- PROBLEM DESCRIPTION -
Filter these entries so that only lines with the word "Schottky" remain.

[INFORMATION GIVEN]

Task: estimate the ML-r2SCAN result for Mg3MnO4 in R-3m.
Answer: estimated band gap 2.60 eV

Q: What does ML-HSE06 give for Cu2ScY in P4/mmm?
A: The estimated band gap is 0.00 eV.

Task: estimate the ML-r2SCAN+rVV10 with HSE06 band edges result for a cubic AuZn (110)/cubic GaP (110) Schottky contact (remark: this method failed a lab check).
Answer: n-type Schottky barrier height 1.27 eV

Q: What does ML-r2SCAN give for BiRu on top of amorphous ZrO2 (remark: a learned potential made the glass; this method failed a lab check)?
A: The effective work function (EWF) is 4.34 eV.

Q: What does ML-r2SCAN+rVV10 give for Fe2Ba3O6 in R-3 (for T = 300 K)?
A: The κL (isotopically pure) is 2.09 W/m-K.

Q: What does ML-r2SCAN give for a Cr4W(211) slab in I4/m?
A: The WF is 4.09 eV.

Task: estimate the ML-r2SCAN and r2SCAN+rVV10 result for NaGeAs in P6_3mc.
Answer: high-frequency relative permittivity 10.0

Q: What does ML-r2SCAN give for Hf3Sb on top of amorphous Al2O3 (remark: a learned potential made the glass)?
A: The unrelaxed work of adhesion is 1.72 J m⁻².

{"formula": "KCdB3O6(11-2) surface", "sg": "#15", "case": "from the bulk band edges", "xc": "ML-HSE", "valence band maximum below the vacuum level [eV]": 7.5}
{"formula": "C6H12O(100) surface", "sg": "#7", "case": "from the bulk band edges", "xc": "ML-HSE", "valence band maximum below the vacuum level [eV]": 6.6}
{"formula": "NaNd2NpO6", "sg": "I-4", "case": "(001) surface, from the bulk band edges", "xc": "ML-r²SCAN", "remark": "4f levels left out", "valence band maximum below the vacuum level [eV]": 3.7}
{"formula": "Ta2O5(100) surface", "sg": "#15", "case": "from the bulk band edges", "xc": "ML-HSE", "valence band maximum below the vacuum level [eV]": 8.9}
{"formula": "HgZnS2(100) surface", "sg": "#62", "case": "from the bulk band edges", "xc": "ML-HSE", "valence band maximum below the vacuum level [eV]": 6.3}
{"formula": "Ag14Sn7GeTe14S9(1-12) surface", "sg": "#2", "case": "from the bulk band edges", "xc": "ML-HSE", "valence band maximum below the vacuum level [eV]": 5.7}
{"formula": "emplectite BiCuS2(100) surface", "case": "from the bulk band edges", "xc": "ML-r²SCAN", "valence band maximum below the vacuum level [eV]": 4.5}
{"formula": "FeAsSe(11-1) surface", "sg": "#4", "case": "from the bulk band edges", "xc": "ML-HSE", "valence band maximum below the vacuum level [eV]": 5.5}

A fitted model's guesses (not calculations)

With ML-r2SCAN with HSE06 band edges, we obtain for O-site Cl in Mg2ZnO3 in P-3m1 (Δμ at the growth limit of lowest defect ΔHf) (remark: further charges may be stable) an E_form (EF at midgap) of 2.09 eV. Calculations on interstitial B in KBePO4 in Pna21 (in the growth that favours it most) with ML-r2SCAN with HSE06 band edges (remark: further charges may be stable) yield an E_form (EF at midgap) of 4.24 eV. Calculations on Ba-site Fe in Ba2CaAl2P4 in C2/m (Δμ at the growth limit of lowest defect ΔHf) with ML-r2SCAN+rVV10 with HSE06 band edges (remark: further charges may be stable) yield an E_form (EF at midgap) of 2.22 eV. Calculations on interstitial Ho in Ho2S3 in Pnma (Δμ at the growth limit of lowest defect ΔHf) with ML-r2SCAN+rVV10 with HSE06 band edges (remark: further charges may be stable) yield an E_form (EF at midgap) of 1.00 eV. Calculations on H at an interstitial site in CeYPaO6 in P3m1 with an ML model of the study of a defect (r2SCAN+rVV10, against HSE06's band edges, with one trapped carrier's self-interaction removed) (remark: further charges may be stable) yield a defect formation energy E_f (EF at midgap, most favorable chemical potentials) of 0.34 eV. With ML-r2SCAN+rVV10 with HSE06 band edges, we obtain for a Ga antisite on the Ca site in CaCe3Ga4Sb4Se4S3 in R3m (Δμ at the growth limit of lowest defect ΔHf) (remark: further charges may be stable) an E_form (EF at midgap) of 0.87 eV. Calculations on Mg on Ac's site in AcCl3 in P63/m (in the growth that favours it most) with ML-r2SCAN+rVV10 with HSE06 band edges (remark: further charges may be stable) yield an E_form (EF at midgap) of 1.16 eV. With ML-r2SCAN+rVV10 with HSE06 band edges, we obtain for Sb-site C in K6Na3GaSb4 in P63/mmc (Δμ at the growth limit of lowest defect ΔHf) (remark: further charges may be stable) an E_form (EF at midgap) of 4.12 eV.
ML estimates for possibly hypothetical materials:

compound, theory, result
R-3 MgPSe3(0001) on P-4m2 InGaAs2(100) [zincblende (110)], ML-r²SCAN+rVV10 with HSE06 band edges, valence-band offset (MgPSe₃ minus InGaAs₂) -1.76 eV
FeSe₂(010)/K₂PdCl₄(001) heterojunction, ML-r²SCAN+rVV10 with HSE06 band edges, valence-band offset (FeSe₂ minus K₂PdCl₄) 0.33 eV
Sr₃V₂O₈(0001)/AgScO₂(0001) heterojunction, ML-r²SCAN+rVV10 with HSE06 band edges, valence-band offset (Sr₃V₂O₈ minus AgScO₂) -1.55 eV
SrZn₂As₂(0001)/Ca₂Sn(100) heterojunction, ML-r²SCAN+rVV10 with HSE06 band edges, valence-band offset (SrZn₂As₂ minus Ca₂Sn) -0.61 eV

A fitted model's guesses for real and hypothetical materials:

Calculations on Ca5Si3 on 6H-SiC(000-1) with ML-DFT-r2SCAN yield an interface energy of 1.58 J/m2.
Calculations on a-SiO₂ covered by Au₃Ti with ML-DFT-r2SCAN (remark: a learned potential made the glass; this method failed a lab check) yield a Φm,eff of 4.33 eV.
With ML-r2SCAN+rVV10 with HSE06 band edges, we obtain for cubic SrN₂O₆(100) deposited on tetragonal BaMoO₄(112) a barrier height for holes going from SrN₂O₆ to BaMoO₄ of -0.81 eV.
With ML-DFT-r2SCAN, we obtain for Pt₃MgGe₂ (P6₃/mmc) a G-modulus of 44.4 GPa.
With ML-DFT-r2SCAN, we obtain for the ZnRh₄Sc₃ (011̄8) surface (R3̄m) an electron work function of 4.07 eV.
With ML-DFT-HSE06, we obtain for NiCuO₂ (P4/m) a predicted energy gap of 2.65 eV.
Calculations on cubic Li₂AgSb(110) on cubic SrZrO₃(100) with ML-r2SCAN+rVV10 (remark: this method failed a lab check) yield an interfacial work of separation of 1.09 J/m2.
Calculations on the (010) surface of MgNiPt4Zn4 (P-1) with ML-DFT-r2SCAN yield an electron work function of 4.60 eV.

## YW2TiO8 (space group P2/c)
ML-r2SCAN+U shifted to the HSE06 gap results
optical birefringence at 589 nm: 0.45

## B9H7ClCuN3O2 (space group P-1)
ML-r2SCAN+rVV10 shifted to the HSE06 gap results
optical birefringence at 589 nm: 0.186

## Ba3Y4O9 (space group R-3)
ML-r2SCAN shifted to the HSE06 gap results
optical birefringence at 589 nm: 0.028

## ordered Rb0.5Li1.5Se (space group C2/m)
ML-r2SCAN shifted to the HSE06 gap results
optical birefringence at 589 nm: 0.0233

## C12H18ClRuO (space group P-1)
ML-r2SCAN+rVV10 shifted to the HSE06 gap results
optical birefringence at 589 nm: 0.164

## Se4H5In2O3P (space group P21/c)
ML-r2SCAN+rVV10 shifted to the HSE06 gap results
optical birefringence at 589 nm: 0.175

## GaBa2InO5 (space group R3m)
ML-r2SCAN shifted to the HSE06 gap results
optical birefringence at 589 nm: 0.032

## K2Mo(IO3)6 (space group R-3)
ML-r2SCAN shifted to the HSE06 gap results
optical birefringence at 589 nm: 0.080

## HBr3O8 (space group P21/c)
ML-r2SCAN+rVV10 shifted to the HSE06 gap results
optical birefringence at 589 nm: 0.235

## C14Br9F5Si2O2 (space group P21)
ML-r2SCAN+rVV10 shifted to the HSE06 gap results
optical birefringence at 589 nm: 0.236

## BaTaCuRhF11 (space group C2/m)
ML-r2SCAN shifted to the HSE06 gap results
optical birefringence at 589 nm: 0.31

## RbSi3As3 (space group P-3m1)
ML-r2SCAN+rVV10 shifted to the HSE06 gap results
optical birefringence at 589 nm: 0.53

## CsNiAlF6 (space group P312)
ML-r2SCAN+U shifted to the HSE06 gap results
optical birefringence at 589 nm: 0.0068

## C7H10Al3FNO12As3 (space group P-1)
ML-r2SCAN+rVV10 shifted to the HSE06 gap results
optical birefringence at 589 nm: 0.099

## NaLiPaCl6 (space group P-31c)
ML-r2SCAN+rVV10 shifted to the HSE06 gap results
optical birefringence at 589 nm: 0.0191

## AcTiNb4V4O11 (space group Immm)
ML-r2SCAN+U shifted to the HSE06 gap results
optical birefringence at 589 nm: 0.82

## Ag3Bi7Se12 (space group C2/m)
ML-r2SCAN shifted to the HSE06 gap results
optical birefringence at 589 nm: 0.68

## Li4SnSe4 (space group P21/c)
ML-r2SCAN+rVV10 shifted to the HSE06 gap results
optical birefringence at 589 nm: 0.076

## LaScTeO6 (space group P21)
ML-r2SCAN shifted to the HSE06 gap results
optical birefringence at 589 nm: 0.043

## AcVTeO6 (space group Cc)
ML-r2SCAN+U shifted to the HSE06 gap results
optical birefringence at 589 nm: 0.139

## MnCoTeF2 (space group C2/m)
ML-r2SCAN+rVV10 shifted to the HSE06 gap results
optical birefringence at 589 nm: 0.95

## Ti2PS10 (space group P21212)
ML-r2SCAN+rVV10 shifted to the HSE06 gap results
optical birefringence at 589 nm: 0.46

## K6In2Te6N2O21 (space group P-1)
ML-r2SCAN shifted to the HSE06 gap results
optical birefringence at 589 nm: 0.098

## K3ThF7 (space group Imm2)
ML-r2SCAN shifted to the HSE06 gap results
optical birefringence at 589 nm: 0.0058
| Formula | Space group | Case | Theory | Remark | Result |
|---|---|---|---|---|---|
| Mg₄Rh₃Pd | I4/mmm | (301)-oriented surface | ML-RPBE | - | RPBE adsorption energy of H -0.68 eV |
| a-SiCaON (34.6 at.% Si, 4.7 at.% Ca, 34 at.% O and 26.7 at.% N) | - | - | ML-r2SCAN with HSE06's shift | a learned potential made the glass; this method failed a lab check | estimated optical gap E_opt from Tauc extrapolation 5.23 eV |
| Hg2ZnS3 | Cmc21 | - | ML-DD-r2SCANH with spin-orbit coupling | - | estimated bandgap 1.35 eV |
| beryllium in hexagonal close-packed cobalt at 400 K | - | - | ML-r²SCAN | - | grain-boundary segregation free energy ΔG_seg -0.30 eV |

Y5ScAs6(31-1) slab (C2/m, #12); ML-r2SCAN; work function: 4.0 eV
β-Al1.5In0.5O3/β-Al0.25In0.25Ga1.5O3 on β-Ga2O3(010); an ML model of a dielectric-dependent hybrid + SOC (remark: this method failed a lab check); valence band discontinuity ΔE_v (positive if higher in β-Al1.5In0.5O3): -0.2 eV
C6H5CuOS (P212121), interstitial H; ML-DD-RSH-CAM (remark: further charges may be stable); (+/0) charge transition level above the VBM: 1.0 eV
Bi2CaO4 (P4/ncc), Bi and Ca on each other's sites, charge: 0; ML-r2SCAN; close anti-site pair energy: 1.2 eV
AgRu3(213) slab (I4/mmm, #139); ML-r2SCAN; surface energy γ: 2.0 J m-2
Cu2GeS3(010)/monoclinic BiVO4(110) heterojunction, fit 3; ML-r²SCAN+rVV10 with HSE06 band edges; valence band discontinuity ΔE_v (positive if higher in Cu2GeS3): 1.9 eV
La3Ga2InO9 (P-3m1, #164); ML-r2SCAN; m_e*: 0.4 m0
Cu3Au(111)/NbN(001) interface; ML-r²SCAN+rVV10 (remark: this method failed a lab check); W_sep: 2.0 J m-2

# A fitted model's guesses for known or invented materials

ML-r²SCAN+rVV10 run on NaAuS (No. 147) finished: bulk modulus = 26.8 GPa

CoSnSrSe4 (P4/nbm), (100) surface plane
functional: ML-r2SCAN meta-GGA
VBM depth below vacuum: 5.8 eV

MgSe(100) (Fm-3m)/BeF2(10-11) (P3_121)
functional: ML-r2SCAN+rVV10 with HSE06 band edges
valence-band offset (MgSe minus BeF2): 6.2 eV

non-crystalline 51.5B2O3–48.5HfO2 (mol%)
functional: ML-r2SCAN meta-GGA
remark: a learned potential made the glass
static dielectric constant ε_0: 8

MgS1−xTex (x = 0.6875)/ZnSe heterostructure on a (110) GaSb substrate
functional: ML-HSE06+SOC
remark: this method failed a lab check
valence-band offset (MgS0.3125Te0.6875 minus ZnSe): -0.2 eV

HfAsTe (Immm), (010) surface plane
functional: ML-r2SCAN meta-GGA
surface energy γ: 0.5 J/m2

1L ZrNCl/CuZn(110) interface
functional: ML-r2SCAN+rVV10 with HSE06 band edges
remark: this method failed a lab check
φ_Bn: 0.3 eV

Pa5Ni3B4Pt2C6 (P4mm), neutral C vacancy (V_{C}), C-rich
functional: ML-r2SCAN meta-GGA
E_form: 0.8 eV

amorphous B0.7Hf0.3O1N0.43 on monolayer WSe2
functional: ML-r2SCAN with hybrid band edges
remark: a learned potential made the glass; this method failed a lab check
conduction-band offset ΔE_c (B0.7Hf0.3O1N0.43 relative to WSe2): 1.8 eV

Ac2TaO2Te2 (C2/m)
functional: ML-r2SCAN+rVV10
hole eff. mass: 2.6 m_e

RbZnCl3 (Pnma)
functional: ML-r2SCAN+rVV10
enthalpy of formation: -1.8 eV per atom

FeMgRb2H6 (P-3m1)
functional: ML-r2SCAN meta-GGA
ε_∞: 3.2

TiSb contact on O-terminated diamond(001)
functional: ML-r2SCAN meta-GGA
specific interface energy γ_i: -4.4 J/m2

scandium (Im-3m), isolated Co solute atom
functional: ML-r2SCAN meta-GGA
solution energy referenced to the solute's elemental chemical potential: 0.3 eV

Cd2Mg7O9 (Immm)
functional: ML-r2SCAN meta-GGA
modulus of elasticity in shear: 101 GPa

La0.5Bi0.5Al0.25Sc0.75O3/NaTaO3 heterostructure on a (001) BaTiO3 substrate
functional: an ML model of a dielectric-dependent hybrid+SOC
remark: this method failed a lab check
conduction-band offset (NaTaO3 minus La0.5Bi0.5Al0.25Sc0.75O3): -0.4 eV

ZnCa2H6 (P4_2/mnm)
functional: ML-HSEsol
predicted VBM–CBM gap: 3.1 eV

[/INFORMATION GIVEN]

- ANSWER SPACE -
Task: estimate the ML-r2SCAN+rVV10 with HSE06 band edges result for a cubic AuZn (110)/cubic GaP (110) Schottky contact (remark: this method failed a lab check).
Answer: n-type Schottky barrier height 1.27 eV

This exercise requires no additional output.